Required action: Each line in the records below, from the one that contains "ML-HSE06+SOC gives a GaAs0.875Sb0.125/In0.25Al0.6875Ga0.0625P" to the one that contains "ML-HSE06+SOC gives a Ge/Si0.78125Ge0.21875", should be reproduced exactly, the first and last included.

[Collected data entries]
ML estimates.

ML-HSE06+SOC predicts that an InAs/Hg0.375Cd0.625S0.625Se0.0625Te0.3125 heterostructure, strained to GaSb (001) (remark: this method failed a lab check) has a ΔE_c (Hg0.375Cd0.625S0.625Se0.0625Te0.3125 relative to InAs) of 0.1 eV.
ML-HSE06+SOC predicts that Ge/Al0.5625Ga0.4375As on Ge(001) (remark: this method failed a lab check) has a ΔE_c (Al0.5625Ga0.4375As relative to Ge) of 0.2 eV.
ML-HSE06+SOC predicts that an AlAs0.4375Sb0.5625/AlAs0.25Sb0.75 heterostructure, strained to InP (001) (remark: this method failed a lab check) has a ΔE_c (AlAs0.25Sb0.75 relative to AlAs0.4375Sb0.5625) of 0.0 eV.
ML-HSE06+SOC predicts that an In0.0625Ga0.9375As0.5P0.5/In0.6875Al0.3125As heterostructure, strained to InP (001) (remark: this method failed a lab check) has a ΔE_c (In0.6875Al0.3125As relative to In0.0625Ga0.9375As0.5P0.5) of -0.1 eV.
ML-HSE06+SOC gives Al0.375Ga0.625As0.375P0.625/In0.125Ga0.875P on Si0.93Ge0.07(110) (remark: this method failed a lab check) a ΔE_c (In0.125Ga0.875P relative to Al0.375Ga0.625As0.375P0.625) of 0.1 eV.
ML-HSE06+SOC gives an In0.25Al0.75N/Al0.9375Ga0.0625N heterostructure, strained to Al0.75Ga0.25N (10−10) (remark: this method failed a lab check) a ΔE_c (Al0.9375Ga0.0625N relative to In0.25Al0.75N) of 1.2 eV.
ML-HSE06+SOC gives an In0.5Ga0.5P/AlAs heterostructure, strained to In0.125Al0.875As (001) (remark: this method failed a lab check) a ΔE_c (AlAs relative to In0.5Ga0.5P) of 0.0 eV.
ML-HSE06+SOC predicts that an AlAs/Al0.9375Ga0.0625As0.5625P0.4375 heterostructure, strained to Hg0.5625Zn0.4375Se (001) (remark: this method failed a lab check) has a ΔE_c (Al0.9375Ga0.0625As0.5625P0.4375 relative to AlAs) of -0.2 eV.
ML-HSE06+SOC gives GaSb/Zn0.625Mg0.375Se0.25Te0.75 on InAs0.8125P0.1875(001) (remark: this method failed a lab check) a ΔE_c (Zn0.625Mg0.375Se0.25Te0.75 relative to GaSb) of 0.3 eV.
ML-HSE06+SOC gives a Zn0.875Mg0.125S0.0625Te0.9375/Hg0.5Cd0.3125Mg0.1875Se heterostructure, strained to ZnTe (001) (remark: this method failed a lab check) a ΔE_c (Hg0.5Cd0.3125Mg0.1875Se relative to Zn0.875Mg0.125S0.0625Te0.9375) of -1.6 eV.
ML-HSE06+SOC predicts that a Mg0.3125Zn0.6875O/In0.3125Al0.6875N heterostructure, strained to AlN (0001) (remark: this method failed a lab check) has a ΔE_c (In0.3125Al0.6875N relative to Mg0.3125Zn0.6875O) of -0.3 eV.
ML-HSE06+SOC predicts that an AlAs0.6875P0.3125/AlAs heterostructure, strained to GaAs0.5625P0.4375 (001) (remark: this method failed a lab check) has a ΔE_c (AlAs relative to AlAs0.6875P0.3125) of 0.1 eV.
ML-HSE06+SOC gives an In0.4375Al0.1875Ga0.375As/In0.6875Al0.3125As0.25P0.75 heterostructure, strained to InP (001) (remark: this method failed a lab check) a ΔE_c (In0.6875Al0.3125As0.25P0.75 relative to In0.4375Al0.1875Ga0.375As) of 0.4 eV.
ML-HSE06+SOC gives an AlAs/In0.1875Ga0.8125P heterostructure, strained to GaP (001) (remark: this method failed a lab check) a ΔE_c (In0.1875Ga0.8125P relative to AlAs) of 0.5 eV.
ML-HSE06+SOC gives an In0.6875Ga0.3125As/AlAs heterostructure, strained to GaAs (001) (remark: this method failed a lab check) a ΔE_c (AlAs relative to In0.6875Ga0.3125As) of 0.6 eV.
ML-HSE06+SOC gives a Si0.75Ge0.125Sn0.125/Si0.75Ge0.25 heterostructure, strained to Si0.4375Ge0.5625 (001) (remark: this method failed a lab check) a ΔE_c (Si0.75Ge0.25 relative to Si0.75Ge0.125Sn0.125) of -0.1 eV.
ML-HSE06+SOC predicts that a GaAs/In0.1875Ga0.8125As0.9375P0.0625 heterostructure, strained to AlAs0.3125P0.6875 (001) (remark: this method failed a lab check) has a ΔE_c (In0.1875Ga0.8125As0.9375P0.0625 relative to GaAs) of -0.2 eV.
ML-HSE06+SOC predicts that an In0.375Ga0.625As/In0.4375Al0.5625As0.5P0.5 heterostructure, strained to Si (001) (remark: this method failed a lab check) has a ΔE_c (In0.4375Al0.5625As0.5P0.5 relative to In0.375Ga0.625As) of 0.3 eV.
ML-HSE06+SOC gives a GaAs0.875Sb0.125/In0.25Al0.6875Ga0.0625P heterostructure, strained to Si0.5Ge0.5 (001) (remark: this method failed a lab check) a ΔE_c (In0.25Al0.6875Ga0.0625P relative to GaAs0.875Sb0.125) of -0.1 eV.
ML-HSE06+SOC predicts that an Al0.6875Ga0.3125N/ZnO heterostructure, strained to Al0.75Ga0.25N (0001) (remark: this method failed a lab check) has a ΔE_c (ZnO relative to Al0.6875Ga0.3125N) of -1.3 eV.
ML-HSE06+SOC predicts that a Si0.875Ge0.0625Sn0.0625/Si0.34375Ge0.65625 heterostructure, strained to Si0.875Sn0.125 (001) (remark: this method failed a lab check) has a ΔE_c (Si0.34375Ge0.65625 relative to Si0.875Ge0.0625Sn0.0625) of 0.4 eV.
ML-HSE06+SOC predicts that Hg0.25Zn0.75S0.6875Se0.1875Te0.125/Ge on In0.4375Ga0.5625As(110) (remark: this method failed a lab check) has a ΔE_c (Ge relative to Hg0.25Zn0.75S0.6875Se0.1875Te0.125) of 0.0 eV.
ML-HSE06+SOC predicts that In0.0625Ga0.9375As0.125Sb0.875/AlAs0.625Sb0.375 on GaAs(001) (remark: this method failed a lab check) has a ΔE_c (AlAs0.625Sb0.375 relative to In0.0625Ga0.9375As0.125Sb0.875) of -0.1 eV.
ML-HSE06+SOC gives a Ge/Si0.78125Ge0.21875 heterostructure, strained to GaAs (110) (remark: this method failed a lab check) a ΔE_c (Si0.78125Ge0.21875 relative to Ge) of -0.3 eV.
ML-HSE06+SOC gives Si0.96875Sn0.03125/Si0.15625Ge0.84375 on Si0.25Ge0.75(001) (remark: this method failed a lab check) a ΔE_c (Si0.15625Ge0.84375 relative to Si0.96875Sn0.03125) of 0.7 eV.
ML-HSE06+SOC gives a Si0.375Ge0.625/Si0.9375Sn0.0625 heterostructure, strained to Si0.875Sn0.125 (110) (remark: this method failed a lab check) a ΔE_c (Si0.9375Sn0.0625 relative to Si0.375Ge0.625) of -0.3 eV.
ML-HSE06+SOC gives a GaAs0.125Sb0.875/InAs heterostructure, strained to AlSb (001) (remark: this method failed a lab check) a ΔE_c (InAs relative to GaAs0.125Sb0.875) of -0.7 eV.
ML-HSE06+SOC gives an In0.375Al0.5Ga0.125P/In0.0625Al0.9375As0.8125Sb0.1875 heterostructure, strained to AlAs0.5P0.5 (110) (remark: this method failed a lab check) a ΔE_c (In0.0625Al0.9375As0.8125Sb0.1875 relative to In0.375Al0.5Ga0.125P) of -0.2 eV.
ML-HSE06+SOC predicts that a Si0.03125Ge0.96875/Si0.875Sn0.125 heterostructure, strained to Si0.5Ge0.5 (001) (remark: this method failed a lab check) has a ΔE_c (Si0.875Sn0.125 relative to Si0.03125Ge0.96875) of -0.4 eV.
ML-HSE06+SOC predicts that an In0.0625Al0.6875Ga0.25As/GaAs heterostructure, strained to Si0.25Ge0.75 (001) (remark: this method failed a lab check) has a ΔE_c (GaAs relative to In0.0625Al0.6875Ga0.25As) of -0.2 eV.
ML-HSE06+SOC gives a Cd0.6875Mg0.3125S/In0.9375Al0.0625As0.125P0.875 heterostructure, strained to GaSb (001) (remark: this method failed a lab check) a ΔE_c (In0.9375Al0.0625As0.125P0.875 relative to Cd0.6875Mg0.3125S) of -0.2 eV.
ML-HSE06+SOC predicts that an InAs/In0.375Al0.625Sb heterostructure, strained to InSb (001) (remark: this method failed a lab check) has a ΔE_c (In0.375Al0.625Sb relative to InAs) of 1.4 eV.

Solution to the problem:
ML-HSE06+SOC gives a GaAs0.875Sb0.125/In0.25Al0.6875Ga0.0625P heterostructure, strained to Si0.5Ge0.5 (001) (remark: this method failed a lab check) a ΔE_c (In0.25Al0.6875Ga0.0625P relative to GaAs0.875Sb0.125) of -0.1 eV.
ML-HSE06+SOC predicts that an Al0.6875Ga0.3125N/ZnO heterostructure, strained to Al0.75Ga0.25N (0001) (remark: this method failed a lab check) has a ΔE_c (ZnO relative to Al0.6875Ga0.3125N) of -1.3 eV.
ML-HSE06+SOC predicts that a Si0.875Ge0.0625Sn0.0625/Si0.34375Ge0.65625 heterostructure, strained to Si0.875Sn0.125 (001) (remark: this method failed a lab check) has a ΔE_c (Si0.34375Ge0.65625 relative to Si0.875Ge0.0625Sn0.0625) of 0.4 eV.
ML-HSE06+SOC predicts that Hg0.25Zn0.75S0.6875Se0.1875Te0.125/Ge on In0.4375Ga0.5625As(110) (remark: this method failed a lab check) has a ΔE_c (Ge relative to Hg0.25Zn0.75S0.6875Se0.1875Te0.125) of 0.0 eV.
ML-HSE06+SOC predicts that In0.0625Ga0.9375As0.125Sb0.875/AlAs0.625Sb0.375 on GaAs(001) (remark: this method failed a lab check) has a ΔE_c (AlAs0.625Sb0.375 relative to In0.0625Ga0.9375As0.125Sb0.875) of -0.1 eV.
ML-HSE06+SOC gives a Ge/Si0.78125Ge0.21875 heterostructure, strained to GaAs (110) (remark: this method failed a lab check) a ΔE_c (Si0.78125Ge0.21875 relative to Ge) of -0.3 eV.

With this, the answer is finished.